> AIM OF THE TASK: When a line of the material has the word "minus" in it, copy that line.

Start of AVAILABLE RECORDS

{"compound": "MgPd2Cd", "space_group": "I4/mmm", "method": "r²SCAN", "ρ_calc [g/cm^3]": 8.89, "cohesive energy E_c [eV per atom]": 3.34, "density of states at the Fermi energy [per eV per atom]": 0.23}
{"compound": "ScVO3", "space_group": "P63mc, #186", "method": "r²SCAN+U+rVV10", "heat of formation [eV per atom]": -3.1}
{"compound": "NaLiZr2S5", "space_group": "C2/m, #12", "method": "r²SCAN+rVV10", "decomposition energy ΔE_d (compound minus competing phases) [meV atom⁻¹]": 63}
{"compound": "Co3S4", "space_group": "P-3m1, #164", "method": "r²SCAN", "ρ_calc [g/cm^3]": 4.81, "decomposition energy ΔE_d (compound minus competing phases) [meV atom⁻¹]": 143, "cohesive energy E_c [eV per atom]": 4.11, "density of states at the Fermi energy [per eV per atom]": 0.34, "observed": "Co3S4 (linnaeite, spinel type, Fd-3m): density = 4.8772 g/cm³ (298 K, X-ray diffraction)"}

End of AVAILABLE RECORDS
Start of AVAILABLE RECORDS

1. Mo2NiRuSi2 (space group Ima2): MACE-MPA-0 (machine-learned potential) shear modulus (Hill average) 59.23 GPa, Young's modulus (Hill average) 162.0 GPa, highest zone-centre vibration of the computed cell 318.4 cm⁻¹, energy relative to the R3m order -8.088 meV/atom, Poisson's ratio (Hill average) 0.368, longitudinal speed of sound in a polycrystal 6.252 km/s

End of AVAILABLE RECORDS

> TASK RESPONSE:
{"compound": "NaLiZr2S5", "space_group": "C2/m, #12", "method": "r²SCAN+rVV10", "decomposition energy ΔE_d (compound minus competing phases) [meV atom⁻¹]": 63}
{"compound": "Co3S4", "space_group": "P-3m1, #164", "method": "r²SCAN", "ρ_calc [g/cm^3]": 4.81, "decomposition energy ΔE_d (compound minus competing phases) [meV atom⁻¹]": 143, "cohesive energy E_c [eV per atom]": 4.11, "density of states at the Fermi energy [per eV per atom]": 0.34, "observed": "Co3S4 (linnaeite, spinel type, Fd-3m): density = 4.8772 g/cm³ (298 K, X-ray diffraction)"}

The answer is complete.